§ **Exercise directions**
Everything in the listing below from the line containing "Mg0.53Nb0.47PbS3: 25 1.7 0.64" through the line containing "MgS/ZnS1−xTex (x = 0.3125)" must be repeated exactly; the remaining lines are not wanted.

§ **Data for this exercise**
| crystal | symmetry | method | static εr |
|---|---|---|---|
| RbTaV₂O₈ | #62 | ML-DFT-HSE06 | 13.5 |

crystal, theory, interface energy per unit area [J/m^2]
Tb/GaAs(001) metal-semiconductor junction, ML-r2SCAN, -3.69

Formula  Method  Remark  Hole barrier from the first layer into the second [eV]
Hg<sub>0.4375</sub>Zn<sub>0.5625</sub>S<sub>0.875</sub>Te<sub>0.125</sub>/InAs<sub>0.4375</sub>P<sub>0.5625</sub> heterojunction, coherently strained to (001)-oriented GaAs  ML-HSE06 + spin-orbit coupling  this method failed a lab check  -0.6
Al<sub>0.4375</sub>Ga<sub>0.5625</sub>Sb/aluminum antimonide heterojunction, coherently strained to (110)-oriented GaSb  ML-HSE06 + spin-orbit coupling  this method failed a lab check  0.2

Estimates, from a fitted model

Columns: ML-estimated elastic constant C44 [GPa]; ML-estimated hardness [GPa]; ML-estimated thermal conductivity k [W/mK]
TeI6 (space group Im-3m): 8 0.60 0.53
Ba0.9Sr0.1O: 36 3.6 1.29
HfNi2B2C: 80 12 20.4
Al2Ag (space group Fm-3m): 25 4.2 112
Ba0.72Cd5.28HfO8 (space group Fm-3m): 50 5.6 1.78
Al0.8Cr0.2: 73 4.8 5.01
Ti1.2Mn1.8: 80 8 16.7
Cu2SiO4: 49 7.4 5.4
Ti3B: 80 10 15.9
MnSi2: 120 12 10.3
Zn4Ta2O9: 56 7.5 3.33
Cr3Sb7: 40 3.7 3.51
Na24Ga136: 19 3.2 26.0
VGaO4: 50 8 3.86
C0.6N1.4: 5.7 2.2 8.8
Nb0.7Mo0.3: 39 2.9 66
Tc0.96B0.04: 100 6.3 30.2
Mg0.53Nb0.47PbS3: 25 1.7 0.64
Fe2RhBO6: 80 12 9.0
SN2: 3.9 1.4 6.7
Sr0.03Mg0.97B2: 80 17 99
Fe23B5.88F0.12: 100 10 14.3
In2Fe: 37 3.1 8.4
Fe0.33Ni0.67: 110 1.4 131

A fitted model's guesses for materials that may not exist.

compound	functional	remark	E_c(second layer) - E_c(first layer) [eV]
GaAs0.6875Sb0.3125/In0.125Al0.75Ga0.125As on InAs(001)	ML-HSE06 + SOC	this method failed a lab check	0.54
Zn0.125Mg0.875S0.6875Se0.3125/MgS1−xSex (x = 0.0625) heterojunction on ZnSe(001)	ML-HSE06 + SOC	this method failed a lab check	0.14
GaAs/AlSb on In0.875Ga0.125As0.1875P0.8125(110)	ML-HSE06 + SOC	this method failed a lab check	0.57
Hg0.6875Mg0.3125Se/Zn0.375Cd0.625Te on ZnTe(001)	ML-HSE06 + SOC	this method failed a lab check	1.34
MgxZn1−xO (x = 0.1875)/CdxZn1−xO (x = 0.1875) heterojunction on Mg0.375Zn0.625O(0001)	ML-HSE06 + SOC	this method failed a lab check	-0.71
MgS/ZnS1−xTex (x = 0.3125) heterojunction on GaAs(110)	ML-HSE06 + SOC	this method failed a lab check	-0.60
AlxGa1−xSb (x = 0.25)/In0.375Al0.625As0.5Sb0.5 heterojunction on In0.6875Al0.3125Sb(110)	ML-HSE06 + SOC	this method failed a lab check	-0.08
GaAs/In0.5Al0.375Ga0.125As0.9375P0.0625 heterojunction on GaAs(110)	ML-HSE06 + SOC	this method failed a lab check	0.00
GaAs1−xPx (x = 0.5)/InxGa1−xSb (x = 0.125) heterojunction on GaAs(001)	ML-HSE06 + SOC	this method failed a lab check	-0.16
AlxGa1−xP (x = 0.3125)/AlAs1−xPx (x = 0.125) heterojunction on AlAs0.75P0.25(001)	ML-HSE06 + SOC	this method failed a lab check	0.06
InxAl1−xP (x = 0.6875)/HgxCd1−xS (x = 0.3125) heterojunction on Zn0.875Cd0.125Te(001)	ML-HSE06 + SOC	this method failed a lab check	-0.78
MgS0.25Se0.625Te0.125/InAs1−xPx (x = 0.1875) heterojunction on InAs0.8125P0.1875(110)	ML-HSE06 + SOC	this method failed a lab check	-1.12
InxAl1−xAs (x = 0.0625)/Zn0.875Mg0.125S0.375Se0.625 heterojunction on GaAs(001)	ML-HSE06 + SOC	this method failed a lab check	-0.12
Al0.5625Ga0.4375As/In0.1875Ga0.8125P on GaAs(001)	ML-HSE06 + SOC	this method failed a lab check	-0.14
In0.0625Al0.9375As0.6875Sb0.3125/MgS1−xSex (x = 0.8125) heterojunction on GaSb(110)	ML-HSE06 + SOC	this method failed a lab check	-0.07
AlAs1−xPx (x = 0.4375)/Si heterojunction on Si0.5Ge0.5(001)	ML-HSE06 + SOC	this method failed a lab check	-0.34
Al0.6875Ga0.3125P0.8125Sb0.1875/Si1−xGex (x = 0.875) heterojunction on Cd0.625Mg0.375S(110)	ML-HSE06 + SOC	this method failed a lab check	-0.22
GaAs1−xSbx (x = 0.5)/InxGa1−xP (x = 0.3125) heterojunction on InP(001)	ML-HSE06 + SOC	this method failed a lab check	0.05
Al0.375Ga0.625As/Cd0.25Mg0.75S0.3125Se0.6875 on GaAs(001)	ML-HSE06 + SOC	this method failed a lab check	-0.31
Al0.1875Ga0.8125N/In0.0625Al0.9375N on ZnO(0001)	ML-HSE06 + SOC	this method failed a lab check	0.78
In0.4375Ga0.5625As0.625P0.375/In0.1875Al0.8125As0.125Sb0.875 on InP(001)	ML-HSE06 + SOC	this method failed a lab check	0.66
Si/Al0.1875Ga0.8125As0.875P0.125 heterojunction on Ge(001)	ML-HSE06 + SOC	this method failed a lab check	0.82
In0.625Ga0.375As0.6875P0.3125/In0.8125Ga0.1875P on GaAs(001)	ML-HSE06 + SOC	this method failed a lab check	0.23
In0.9375Al0.0625As0.9375Sb0.0625/AlSb on Si(110)	ML-HSE06 + SOC	this method failed a lab check	0.35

§ **Your response**
Mg0.53Nb0.47PbS3: 25 1.7 0.64
Fe2RhBO6: 80 12 9.0
SN2: 3.9 1.4 6.7
Sr0.03Mg0.97B2: 80 17 99
Fe23B5.88F0.12: 100 10 14.3
In2Fe: 37 3.1 8.4
Fe0.33Ni0.67: 110 1.4 131

A fitted model's guesses for materials that may not exist.

compound	functional	remark	E_c(second layer) - E_c(first layer) [eV]
GaAs0.6875Sb0.3125/In0.125Al0.75Ga0.125As on InAs(001)	ML-HSE06 + SOC	this method failed a lab check	0.54
Zn0.125Mg0.875S0.6875Se0.3125/MgS1−xSex (x = 0.0625) heterojunction on ZnSe(001)	ML-HSE06 + SOC	this method failed a lab check	0.14
GaAs/AlSb on In0.875Ga0.125As0.1875P0.8125(110)	ML-HSE06 + SOC	this method failed a lab check	0.57
Hg0.6875Mg0.3125Se/Zn0.375Cd0.625Te on ZnTe(001)	ML-HSE06 + SOC	this method failed a lab check	1.34
MgxZn1−xO (x = 0.1875)/CdxZn1−xO (x = 0.1875) heterojunction on Mg0.375Zn0.625O(0001)	ML-HSE06 + SOC	this method failed a lab check	-0.71
MgS/ZnS1−xTex (x = 0.3125) heterojunction on GaAs(110)	ML-HSE06 + SOC	this method failed a lab check	-0.60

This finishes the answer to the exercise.